> _The problem_
Repeat exactly, and only, the lines below starting at the line that contains "Calculations on the aqueous-phase" and ending at the line that contains "Calculations on the aqueous cleavage of the Si-O", inclusive of both.
*** Data records Section Begins ***
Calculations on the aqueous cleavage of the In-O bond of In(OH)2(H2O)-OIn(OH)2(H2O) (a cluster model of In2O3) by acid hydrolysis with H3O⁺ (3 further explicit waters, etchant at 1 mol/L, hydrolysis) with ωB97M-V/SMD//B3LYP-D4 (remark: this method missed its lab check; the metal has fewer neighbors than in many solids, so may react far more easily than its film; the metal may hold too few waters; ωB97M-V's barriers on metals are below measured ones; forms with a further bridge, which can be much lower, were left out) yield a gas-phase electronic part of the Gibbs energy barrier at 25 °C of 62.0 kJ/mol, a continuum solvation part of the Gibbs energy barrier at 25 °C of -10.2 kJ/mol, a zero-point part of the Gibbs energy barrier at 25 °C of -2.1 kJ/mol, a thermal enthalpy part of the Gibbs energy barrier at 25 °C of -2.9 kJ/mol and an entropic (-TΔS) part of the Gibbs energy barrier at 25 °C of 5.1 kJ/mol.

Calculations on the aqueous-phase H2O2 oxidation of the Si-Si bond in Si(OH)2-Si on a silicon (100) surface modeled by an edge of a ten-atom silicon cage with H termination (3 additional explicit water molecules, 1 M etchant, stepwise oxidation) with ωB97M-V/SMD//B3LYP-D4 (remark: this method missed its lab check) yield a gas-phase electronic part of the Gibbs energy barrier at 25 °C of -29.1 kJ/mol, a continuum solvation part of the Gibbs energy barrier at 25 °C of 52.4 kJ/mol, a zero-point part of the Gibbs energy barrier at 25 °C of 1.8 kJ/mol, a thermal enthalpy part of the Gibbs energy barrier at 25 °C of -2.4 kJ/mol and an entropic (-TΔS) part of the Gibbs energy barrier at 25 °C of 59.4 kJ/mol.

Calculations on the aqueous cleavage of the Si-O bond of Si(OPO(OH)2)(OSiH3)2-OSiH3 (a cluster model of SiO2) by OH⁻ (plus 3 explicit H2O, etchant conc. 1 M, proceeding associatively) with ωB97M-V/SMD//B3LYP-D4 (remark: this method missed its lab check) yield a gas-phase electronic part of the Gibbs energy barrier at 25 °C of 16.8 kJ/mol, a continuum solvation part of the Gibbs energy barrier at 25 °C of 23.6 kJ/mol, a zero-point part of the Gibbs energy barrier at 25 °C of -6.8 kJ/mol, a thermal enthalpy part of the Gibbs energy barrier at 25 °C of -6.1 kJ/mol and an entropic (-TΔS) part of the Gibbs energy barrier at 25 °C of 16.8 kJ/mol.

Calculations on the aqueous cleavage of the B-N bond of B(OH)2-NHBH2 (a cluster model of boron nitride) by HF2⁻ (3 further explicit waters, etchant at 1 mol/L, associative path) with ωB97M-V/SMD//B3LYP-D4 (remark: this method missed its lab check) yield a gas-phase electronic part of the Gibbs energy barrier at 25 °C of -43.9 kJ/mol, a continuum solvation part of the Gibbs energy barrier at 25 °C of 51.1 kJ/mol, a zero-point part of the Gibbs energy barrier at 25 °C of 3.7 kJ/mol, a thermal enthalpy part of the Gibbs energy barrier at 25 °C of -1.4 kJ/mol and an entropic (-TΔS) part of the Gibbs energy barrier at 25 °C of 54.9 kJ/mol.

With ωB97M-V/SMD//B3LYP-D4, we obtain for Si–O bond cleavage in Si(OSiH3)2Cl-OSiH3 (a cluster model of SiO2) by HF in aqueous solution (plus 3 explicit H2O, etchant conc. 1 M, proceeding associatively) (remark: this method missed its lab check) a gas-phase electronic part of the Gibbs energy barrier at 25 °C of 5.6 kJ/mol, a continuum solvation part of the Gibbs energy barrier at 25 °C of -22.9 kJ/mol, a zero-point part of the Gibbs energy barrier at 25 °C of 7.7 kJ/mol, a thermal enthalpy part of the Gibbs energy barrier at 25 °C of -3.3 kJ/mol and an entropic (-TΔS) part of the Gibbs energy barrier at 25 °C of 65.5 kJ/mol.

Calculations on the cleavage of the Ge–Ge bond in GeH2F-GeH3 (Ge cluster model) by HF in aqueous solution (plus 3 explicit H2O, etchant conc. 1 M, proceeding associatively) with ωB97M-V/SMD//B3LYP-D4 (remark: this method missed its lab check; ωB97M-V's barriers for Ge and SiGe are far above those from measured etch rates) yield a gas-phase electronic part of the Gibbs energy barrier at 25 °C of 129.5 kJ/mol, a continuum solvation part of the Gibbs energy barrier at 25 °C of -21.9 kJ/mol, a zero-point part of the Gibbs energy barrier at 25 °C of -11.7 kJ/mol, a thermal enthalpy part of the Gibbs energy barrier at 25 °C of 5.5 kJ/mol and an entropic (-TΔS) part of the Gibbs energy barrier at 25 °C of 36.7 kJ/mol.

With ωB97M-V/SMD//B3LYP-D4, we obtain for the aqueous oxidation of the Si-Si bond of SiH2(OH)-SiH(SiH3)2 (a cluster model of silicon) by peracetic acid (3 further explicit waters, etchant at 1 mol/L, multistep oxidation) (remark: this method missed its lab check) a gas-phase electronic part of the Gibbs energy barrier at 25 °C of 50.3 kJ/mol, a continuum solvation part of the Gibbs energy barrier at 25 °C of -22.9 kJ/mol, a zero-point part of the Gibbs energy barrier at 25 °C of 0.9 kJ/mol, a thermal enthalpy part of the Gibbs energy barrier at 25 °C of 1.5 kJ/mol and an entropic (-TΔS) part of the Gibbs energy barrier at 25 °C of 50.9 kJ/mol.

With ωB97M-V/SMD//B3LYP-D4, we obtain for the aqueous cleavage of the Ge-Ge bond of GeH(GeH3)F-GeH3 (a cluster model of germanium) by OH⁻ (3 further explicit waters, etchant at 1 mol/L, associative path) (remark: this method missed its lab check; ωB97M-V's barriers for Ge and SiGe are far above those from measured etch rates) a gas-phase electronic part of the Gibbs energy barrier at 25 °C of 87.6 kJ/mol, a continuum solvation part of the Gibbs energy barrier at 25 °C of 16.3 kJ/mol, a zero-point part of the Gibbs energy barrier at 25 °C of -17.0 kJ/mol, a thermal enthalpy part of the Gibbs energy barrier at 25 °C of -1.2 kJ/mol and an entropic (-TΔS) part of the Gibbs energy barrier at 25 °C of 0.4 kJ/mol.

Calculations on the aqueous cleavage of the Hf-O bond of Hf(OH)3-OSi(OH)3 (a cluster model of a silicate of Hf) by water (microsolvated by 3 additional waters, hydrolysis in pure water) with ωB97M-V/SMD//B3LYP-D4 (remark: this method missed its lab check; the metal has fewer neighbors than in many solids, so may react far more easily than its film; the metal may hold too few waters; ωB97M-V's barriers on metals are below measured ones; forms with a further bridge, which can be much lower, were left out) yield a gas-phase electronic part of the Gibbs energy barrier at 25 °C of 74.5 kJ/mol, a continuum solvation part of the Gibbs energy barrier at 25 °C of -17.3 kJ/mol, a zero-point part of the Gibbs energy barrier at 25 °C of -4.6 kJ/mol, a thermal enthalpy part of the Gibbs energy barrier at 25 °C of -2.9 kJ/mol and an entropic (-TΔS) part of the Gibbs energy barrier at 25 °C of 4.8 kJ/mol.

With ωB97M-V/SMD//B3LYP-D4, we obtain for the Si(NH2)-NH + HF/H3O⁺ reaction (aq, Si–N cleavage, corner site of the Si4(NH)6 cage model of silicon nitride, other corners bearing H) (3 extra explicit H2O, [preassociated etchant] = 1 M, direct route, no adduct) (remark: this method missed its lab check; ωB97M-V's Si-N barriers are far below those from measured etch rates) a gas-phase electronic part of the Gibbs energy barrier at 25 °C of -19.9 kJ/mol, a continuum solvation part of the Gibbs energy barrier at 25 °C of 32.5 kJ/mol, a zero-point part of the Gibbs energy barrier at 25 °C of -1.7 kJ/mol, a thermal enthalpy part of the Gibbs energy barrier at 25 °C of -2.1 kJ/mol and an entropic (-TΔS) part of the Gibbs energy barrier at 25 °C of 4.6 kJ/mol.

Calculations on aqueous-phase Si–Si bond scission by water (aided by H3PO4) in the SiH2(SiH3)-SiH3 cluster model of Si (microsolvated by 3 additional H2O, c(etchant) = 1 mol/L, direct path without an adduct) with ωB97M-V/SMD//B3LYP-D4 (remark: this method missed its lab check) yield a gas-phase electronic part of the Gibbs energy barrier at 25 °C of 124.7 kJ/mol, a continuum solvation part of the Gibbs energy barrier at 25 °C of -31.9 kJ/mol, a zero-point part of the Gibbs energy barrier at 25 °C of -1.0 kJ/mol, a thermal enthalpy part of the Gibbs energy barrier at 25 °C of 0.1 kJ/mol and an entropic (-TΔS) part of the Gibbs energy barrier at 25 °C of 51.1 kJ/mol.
*** Data records Section Ends ***
> _Written reply_
Calculations on the aqueous-phase H2O2 oxidation of the Si-Si bond in Si(OH)2-Si on a silicon (100) surface modeled by an edge of a ten-atom silicon cage with H termination (3 additional explicit water molecules, 1 M etchant, stepwise oxidation) with ωB97M-V/SMD//B3LYP-D4 (remark: this method missed its lab check) yield a gas-phase electronic part of the Gibbs energy barrier at 25 °C of -29.1 kJ/mol, a continuum solvation part of the Gibbs energy barrier at 25 °C of 52.4 kJ/mol, a zero-point part of the Gibbs energy barrier at 25 °C of 1.8 kJ/mol, a thermal enthalpy part of the Gibbs energy barrier at 25 °C of -2.4 kJ/mol and an entropic (-TΔS) part of the Gibbs energy barrier at 25 °C of 59.4 kJ/mol.

Calculations on the aqueous cleavage of the Si-O bond of Si(OPO(OH)2)(OSiH3)2-OSiH3 (a cluster model of SiO2) by OH⁻ (plus 3 explicit H2O, etchant conc. 1 M, proceeding associatively) with ωB97M-V/SMD//B3LYP-D4 (remark: this method missed its lab check) yield a gas-phase electronic part of the Gibbs energy barrier at 25 °C of 16.8 kJ/mol, a continuum solvation part of the Gibbs energy barrier at 25 °C of 23.6 kJ/mol, a zero-point part of the Gibbs energy barrier at 25 °C of -6.8 kJ/mol, a thermal enthalpy part of the Gibbs energy barrier at 25 °C of -6.1 kJ/mol and an entropic (-TΔS) part of the Gibbs energy barrier at 25 °C of 16.8 kJ/mol.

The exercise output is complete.